Your objective —
Beginning at the line with "CsSrCl3, 33 34.7 0.0105 1100 -2.66", output each line to the end of the listing below exactly, please.

Extracted information —

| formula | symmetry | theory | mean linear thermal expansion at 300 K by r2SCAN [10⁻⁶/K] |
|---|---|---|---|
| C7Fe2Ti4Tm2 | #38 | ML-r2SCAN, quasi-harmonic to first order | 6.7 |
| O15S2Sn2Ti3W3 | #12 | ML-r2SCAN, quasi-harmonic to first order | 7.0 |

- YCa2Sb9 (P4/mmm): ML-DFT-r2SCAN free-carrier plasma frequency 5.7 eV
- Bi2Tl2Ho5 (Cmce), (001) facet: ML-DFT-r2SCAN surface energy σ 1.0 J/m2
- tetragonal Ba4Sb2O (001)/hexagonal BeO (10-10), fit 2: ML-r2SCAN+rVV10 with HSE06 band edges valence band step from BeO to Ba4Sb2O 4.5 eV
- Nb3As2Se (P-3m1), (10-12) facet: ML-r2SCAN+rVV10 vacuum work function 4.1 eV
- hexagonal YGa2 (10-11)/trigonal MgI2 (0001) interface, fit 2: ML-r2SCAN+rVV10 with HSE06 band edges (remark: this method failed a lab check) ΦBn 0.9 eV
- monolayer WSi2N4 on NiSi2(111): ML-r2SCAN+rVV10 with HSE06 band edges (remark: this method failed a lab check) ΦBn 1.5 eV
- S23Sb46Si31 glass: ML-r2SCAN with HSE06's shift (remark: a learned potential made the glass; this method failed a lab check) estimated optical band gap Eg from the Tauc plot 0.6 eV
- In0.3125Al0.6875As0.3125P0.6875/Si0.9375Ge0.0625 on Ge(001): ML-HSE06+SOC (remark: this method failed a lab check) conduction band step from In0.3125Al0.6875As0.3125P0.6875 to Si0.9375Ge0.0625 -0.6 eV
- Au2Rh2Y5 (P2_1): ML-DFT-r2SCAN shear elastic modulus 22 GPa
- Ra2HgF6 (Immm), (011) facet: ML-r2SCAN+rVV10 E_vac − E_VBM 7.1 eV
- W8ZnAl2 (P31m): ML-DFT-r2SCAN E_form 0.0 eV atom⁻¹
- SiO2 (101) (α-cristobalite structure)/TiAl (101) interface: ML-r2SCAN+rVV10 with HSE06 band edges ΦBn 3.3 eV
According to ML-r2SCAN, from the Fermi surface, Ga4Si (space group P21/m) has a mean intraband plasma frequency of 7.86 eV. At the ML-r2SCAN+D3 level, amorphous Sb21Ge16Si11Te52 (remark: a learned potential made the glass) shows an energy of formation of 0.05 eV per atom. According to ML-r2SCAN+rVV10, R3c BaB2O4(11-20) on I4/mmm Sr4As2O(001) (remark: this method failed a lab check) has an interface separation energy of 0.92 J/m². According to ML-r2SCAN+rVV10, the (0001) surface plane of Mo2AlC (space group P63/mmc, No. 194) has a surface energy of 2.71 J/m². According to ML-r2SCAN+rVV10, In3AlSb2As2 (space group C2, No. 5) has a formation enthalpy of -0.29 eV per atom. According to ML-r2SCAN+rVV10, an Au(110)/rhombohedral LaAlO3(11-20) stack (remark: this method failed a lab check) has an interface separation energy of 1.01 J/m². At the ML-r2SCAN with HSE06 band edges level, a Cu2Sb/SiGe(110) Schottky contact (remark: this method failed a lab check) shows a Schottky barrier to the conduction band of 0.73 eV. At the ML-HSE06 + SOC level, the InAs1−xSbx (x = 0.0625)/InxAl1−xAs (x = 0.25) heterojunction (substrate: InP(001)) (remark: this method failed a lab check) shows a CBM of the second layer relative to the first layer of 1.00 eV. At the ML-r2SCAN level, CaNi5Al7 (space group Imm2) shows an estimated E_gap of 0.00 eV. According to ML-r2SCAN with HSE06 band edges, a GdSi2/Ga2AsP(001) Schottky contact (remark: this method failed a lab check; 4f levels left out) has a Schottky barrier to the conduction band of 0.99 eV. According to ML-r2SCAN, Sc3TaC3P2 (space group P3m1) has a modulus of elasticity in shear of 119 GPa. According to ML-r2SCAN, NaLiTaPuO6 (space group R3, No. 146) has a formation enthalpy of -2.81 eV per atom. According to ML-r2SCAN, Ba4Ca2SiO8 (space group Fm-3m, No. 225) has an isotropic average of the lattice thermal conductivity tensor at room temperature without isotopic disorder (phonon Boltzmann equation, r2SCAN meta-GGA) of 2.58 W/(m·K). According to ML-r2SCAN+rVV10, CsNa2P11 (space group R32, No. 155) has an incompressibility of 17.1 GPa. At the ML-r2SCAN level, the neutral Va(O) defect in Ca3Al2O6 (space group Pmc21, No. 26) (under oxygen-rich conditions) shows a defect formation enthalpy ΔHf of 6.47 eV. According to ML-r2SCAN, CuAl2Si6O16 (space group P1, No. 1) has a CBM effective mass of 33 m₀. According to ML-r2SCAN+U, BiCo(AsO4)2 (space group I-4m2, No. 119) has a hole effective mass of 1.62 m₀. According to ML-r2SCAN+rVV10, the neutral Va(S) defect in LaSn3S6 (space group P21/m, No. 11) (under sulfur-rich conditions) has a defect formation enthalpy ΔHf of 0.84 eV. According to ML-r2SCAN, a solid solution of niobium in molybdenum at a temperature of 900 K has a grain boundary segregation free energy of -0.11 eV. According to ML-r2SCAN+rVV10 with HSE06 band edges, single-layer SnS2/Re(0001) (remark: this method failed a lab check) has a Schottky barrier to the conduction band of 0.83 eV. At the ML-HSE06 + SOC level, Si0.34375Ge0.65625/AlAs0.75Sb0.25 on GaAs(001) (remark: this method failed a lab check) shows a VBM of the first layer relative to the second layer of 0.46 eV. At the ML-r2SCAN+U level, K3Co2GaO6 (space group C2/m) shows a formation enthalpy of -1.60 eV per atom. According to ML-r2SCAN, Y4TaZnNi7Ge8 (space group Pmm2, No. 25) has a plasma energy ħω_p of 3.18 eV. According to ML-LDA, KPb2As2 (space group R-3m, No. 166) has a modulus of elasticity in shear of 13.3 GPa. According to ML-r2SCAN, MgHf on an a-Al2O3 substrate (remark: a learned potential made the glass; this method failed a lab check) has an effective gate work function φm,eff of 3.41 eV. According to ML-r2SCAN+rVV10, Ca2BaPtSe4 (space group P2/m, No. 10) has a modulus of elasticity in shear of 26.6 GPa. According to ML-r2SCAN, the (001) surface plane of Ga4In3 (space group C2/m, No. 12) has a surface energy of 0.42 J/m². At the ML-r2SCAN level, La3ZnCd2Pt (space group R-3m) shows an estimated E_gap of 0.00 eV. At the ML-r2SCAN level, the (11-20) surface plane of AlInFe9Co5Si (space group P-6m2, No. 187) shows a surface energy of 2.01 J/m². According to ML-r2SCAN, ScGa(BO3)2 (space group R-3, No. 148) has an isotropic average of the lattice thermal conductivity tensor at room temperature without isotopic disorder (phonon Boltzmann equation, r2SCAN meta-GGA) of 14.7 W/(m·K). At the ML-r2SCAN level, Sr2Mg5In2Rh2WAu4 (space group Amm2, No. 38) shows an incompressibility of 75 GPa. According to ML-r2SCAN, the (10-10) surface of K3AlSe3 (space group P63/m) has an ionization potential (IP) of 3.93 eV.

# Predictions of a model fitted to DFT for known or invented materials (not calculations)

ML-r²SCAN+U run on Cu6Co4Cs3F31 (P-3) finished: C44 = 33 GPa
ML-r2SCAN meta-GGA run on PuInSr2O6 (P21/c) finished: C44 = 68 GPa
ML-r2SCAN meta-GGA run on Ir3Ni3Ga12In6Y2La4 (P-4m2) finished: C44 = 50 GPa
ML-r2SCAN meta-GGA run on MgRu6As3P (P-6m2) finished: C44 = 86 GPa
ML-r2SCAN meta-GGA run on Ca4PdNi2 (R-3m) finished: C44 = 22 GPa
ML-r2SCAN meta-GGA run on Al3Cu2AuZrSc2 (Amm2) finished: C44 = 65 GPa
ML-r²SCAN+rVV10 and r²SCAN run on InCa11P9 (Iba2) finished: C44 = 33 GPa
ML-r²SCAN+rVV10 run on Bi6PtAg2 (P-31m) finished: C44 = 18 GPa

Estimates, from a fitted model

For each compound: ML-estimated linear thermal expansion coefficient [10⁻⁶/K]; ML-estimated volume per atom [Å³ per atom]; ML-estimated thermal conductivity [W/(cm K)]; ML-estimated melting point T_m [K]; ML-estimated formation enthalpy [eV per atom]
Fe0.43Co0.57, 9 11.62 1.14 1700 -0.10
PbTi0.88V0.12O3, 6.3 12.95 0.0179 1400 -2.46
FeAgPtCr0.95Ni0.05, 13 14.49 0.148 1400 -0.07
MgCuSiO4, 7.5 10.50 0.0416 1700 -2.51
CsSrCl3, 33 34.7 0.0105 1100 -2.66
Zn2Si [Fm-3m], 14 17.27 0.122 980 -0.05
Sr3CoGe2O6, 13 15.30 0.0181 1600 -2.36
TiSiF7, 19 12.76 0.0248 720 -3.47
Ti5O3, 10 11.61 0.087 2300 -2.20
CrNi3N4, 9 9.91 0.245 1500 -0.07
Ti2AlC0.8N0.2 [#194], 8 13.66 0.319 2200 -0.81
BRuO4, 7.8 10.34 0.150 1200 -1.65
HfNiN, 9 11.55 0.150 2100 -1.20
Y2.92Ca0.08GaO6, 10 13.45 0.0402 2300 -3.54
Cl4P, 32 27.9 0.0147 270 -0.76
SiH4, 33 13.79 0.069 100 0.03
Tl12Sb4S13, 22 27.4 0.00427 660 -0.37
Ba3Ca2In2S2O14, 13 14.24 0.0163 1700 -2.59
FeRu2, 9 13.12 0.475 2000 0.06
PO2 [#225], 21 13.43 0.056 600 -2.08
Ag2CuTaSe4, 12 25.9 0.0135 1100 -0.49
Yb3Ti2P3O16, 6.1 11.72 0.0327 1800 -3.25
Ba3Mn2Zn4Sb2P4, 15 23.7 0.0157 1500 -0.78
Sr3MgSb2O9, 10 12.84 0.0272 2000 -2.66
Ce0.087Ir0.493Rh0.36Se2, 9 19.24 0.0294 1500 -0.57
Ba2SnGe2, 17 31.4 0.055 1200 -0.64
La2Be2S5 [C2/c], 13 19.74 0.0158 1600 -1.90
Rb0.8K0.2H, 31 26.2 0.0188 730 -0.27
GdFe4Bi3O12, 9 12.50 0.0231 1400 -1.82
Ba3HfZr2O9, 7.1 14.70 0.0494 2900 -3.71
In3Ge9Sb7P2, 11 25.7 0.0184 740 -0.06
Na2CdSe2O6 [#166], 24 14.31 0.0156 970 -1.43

Solution for this exercise —
CsSrCl3, 33 34.7 0.0105 1100 -2.66
Zn2Si [Fm-3m], 14 17.27 0.122 980 -0.05
Sr3CoGe2O6, 13 15.30 0.0181 1600 -2.36
TiSiF7, 19 12.76 0.0248 720 -3.47
Ti5O3, 10 11.61 0.087 2300 -2.20
CrNi3N4, 9 9.91 0.245 1500 -0.07
Ti2AlC0.8N0.2 [#194], 8 13.66 0.319 2200 -0.81
BRuO4, 7.8 10.34 0.150 1200 -1.65
HfNiN, 9 11.55 0.150 2100 -1.20
Y2.92Ca0.08GaO6, 10 13.45 0.0402 2300 -3.54
Cl4P, 32 27.9 0.0147 270 -0.76
SiH4, 33 13.79 0.069 100 0.03
Tl12Sb4S13, 22 27.4 0.00427 660 -0.37
Ba3Ca2In2S2O14, 13 14.24 0.0163 1700 -2.59
FeRu2, 9 13.12 0.475 2000 0.06
PO2 [#225], 21 13.43 0.056 600 -2.08
Ag2CuTaSe4, 12 25.9 0.0135 1100 -0.49
Yb3Ti2P3O16, 6.1 11.72 0.0327 1800 -3.25
Ba3Mn2Zn4Sb2P4, 15 23.7 0.0157 1500 -0.78
Sr3MgSb2O9, 10 12.84 0.0272 2000 -2.66
Ce0.087Ir0.493Rh0.36Se2, 9 19.24 0.0294 1500 -0.57
Ba2SnGe2, 17 31.4 0.055 1200 -0.64
La2Be2S5 [C2/c], 13 19.74 0.0158 1600 -1.90
Rb0.8K0.2H, 31 26.2 0.0188 730 -0.27
GdFe4Bi3O12, 9 12.50 0.0231 1400 -1.82
Ba3HfZr2O9, 7.1 14.70 0.0494 2900 -3.71
In3Ge9Sb7P2, 11 25.7 0.0184 740 -0.06
Na2CdSe2O6 [#166], 24 14.31 0.0156 970 -1.43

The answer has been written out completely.